== To do ==
When you reach the line containing "- Sr3TeSe2 (P-3m1): r2SCAN+rVV10" in the entries below, start writing out each line exactly, and stop after the line containing "- YInSe2 (R3m): r2SCAN+rVV10".

== Data supplied ==
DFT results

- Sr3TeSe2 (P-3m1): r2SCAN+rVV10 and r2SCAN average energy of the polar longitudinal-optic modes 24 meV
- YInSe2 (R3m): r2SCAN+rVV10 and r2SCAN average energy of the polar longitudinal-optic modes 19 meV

---

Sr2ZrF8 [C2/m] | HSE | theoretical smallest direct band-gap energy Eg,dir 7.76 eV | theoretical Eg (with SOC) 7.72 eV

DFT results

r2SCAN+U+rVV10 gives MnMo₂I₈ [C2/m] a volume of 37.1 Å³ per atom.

== Expected answer ==
- Sr3TeSe2 (P-3m1): r2SCAN+rVV10 and r2SCAN average energy of the polar longitudinal-optic modes 24 meV
- YInSe2 (R3m): r2SCAN+rVV10 and r2SCAN average energy of the polar longitudinal-optic modes 19 meV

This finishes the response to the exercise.